**Task goal:** Take the listing that follows and copy it precisely.

-- Task material follows --

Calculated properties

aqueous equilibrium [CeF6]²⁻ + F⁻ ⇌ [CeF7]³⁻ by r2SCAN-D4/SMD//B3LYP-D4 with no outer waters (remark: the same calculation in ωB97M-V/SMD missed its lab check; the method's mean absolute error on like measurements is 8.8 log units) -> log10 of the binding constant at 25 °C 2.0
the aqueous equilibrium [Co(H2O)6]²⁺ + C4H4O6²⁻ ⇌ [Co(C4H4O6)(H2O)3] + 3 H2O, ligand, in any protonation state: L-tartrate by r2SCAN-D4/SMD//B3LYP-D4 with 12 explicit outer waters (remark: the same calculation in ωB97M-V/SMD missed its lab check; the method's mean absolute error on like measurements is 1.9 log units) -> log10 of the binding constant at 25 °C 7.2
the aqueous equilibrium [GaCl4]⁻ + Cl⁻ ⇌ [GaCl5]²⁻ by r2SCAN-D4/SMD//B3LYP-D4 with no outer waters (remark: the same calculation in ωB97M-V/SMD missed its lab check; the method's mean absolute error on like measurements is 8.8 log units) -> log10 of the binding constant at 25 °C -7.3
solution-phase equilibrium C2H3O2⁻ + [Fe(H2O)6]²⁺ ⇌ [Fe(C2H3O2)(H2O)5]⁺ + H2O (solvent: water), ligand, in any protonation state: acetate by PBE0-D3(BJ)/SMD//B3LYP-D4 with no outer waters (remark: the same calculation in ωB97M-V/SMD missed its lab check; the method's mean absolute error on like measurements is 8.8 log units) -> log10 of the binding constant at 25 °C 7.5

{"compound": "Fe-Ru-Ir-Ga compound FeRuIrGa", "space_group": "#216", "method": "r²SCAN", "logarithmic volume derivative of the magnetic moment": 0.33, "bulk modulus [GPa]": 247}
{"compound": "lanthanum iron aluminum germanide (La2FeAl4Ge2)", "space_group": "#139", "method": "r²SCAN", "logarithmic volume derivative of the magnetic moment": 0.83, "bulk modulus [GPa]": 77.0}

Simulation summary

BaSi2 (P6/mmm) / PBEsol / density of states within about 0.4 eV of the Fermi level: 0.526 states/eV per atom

-- Task material concluded --

**Answer section:**
Calculated properties

aqueous equilibrium [CeF6]²⁻ + F⁻ ⇌ [CeF7]³⁻ by r2SCAN-D4/SMD//B3LYP-D4 with no outer waters (remark: the same calculation in ωB97M-V/SMD missed its lab check; the method's mean absolute error on like measurements is 8.8 log units) -> log10 of the binding constant at 25 °C 2.0
the aqueous equilibrium [Co(H2O)6]²⁺ + C4H4O6²⁻ ⇌ [Co(C4H4O6)(H2O)3] + 3 H2O, ligand, in any protonation state: L-tartrate by r2SCAN-D4/SMD//B3LYP-D4 with 12 explicit outer waters (remark: the same calculation in ωB97M-V/SMD missed its lab check; the method's mean absolute error on like measurements is 1.9 log units) -> log10 of the binding constant at 25 °C 7.2
the aqueous equilibrium [GaCl4]⁻ + Cl⁻ ⇌ [GaCl5]²⁻ by r2SCAN-D4/SMD//B3LYP-D4 with no outer waters (remark: the same calculation in ωB97M-V/SMD missed its lab check; the method's mean absolute error on like measurements is 8.8 log units) -> log10 of the binding constant at 25 °C -7.3
solution-phase equilibrium C2H3O2⁻ + [Fe(H2O)6]²⁺ ⇌ [Fe(C2H3O2)(H2O)5]⁺ + H2O (solvent: water), ligand, in any protonation state: acetate by PBE0-D3(BJ)/SMD//B3LYP-D4 with no outer waters (remark: the same calculation in ωB97M-V/SMD missed its lab check; the method's mean absolute error on like measurements is 8.8 log units) -> log10 of the binding constant at 25 °C 7.5

{"compound": "Fe-Ru-Ir-Ga compound FeRuIrGa", "space_group": "#216", "method": "r²SCAN", "logarithmic volume derivative of the magnetic moment": 0.33, "bulk modulus [GPa]": 247}
{"compound": "lanthanum iron aluminum germanide (La2FeAl4Ge2)", "space_group": "#139", "method": "r²SCAN", "logarithmic volume derivative of the magnetic moment": 0.83, "bulk modulus [GPa]": 77.0}

Simulation summary

BaSi2 (P6/mmm) / PBEsol / density of states within about 0.4 eV of the Fermi level: 0.526 states/eV per atom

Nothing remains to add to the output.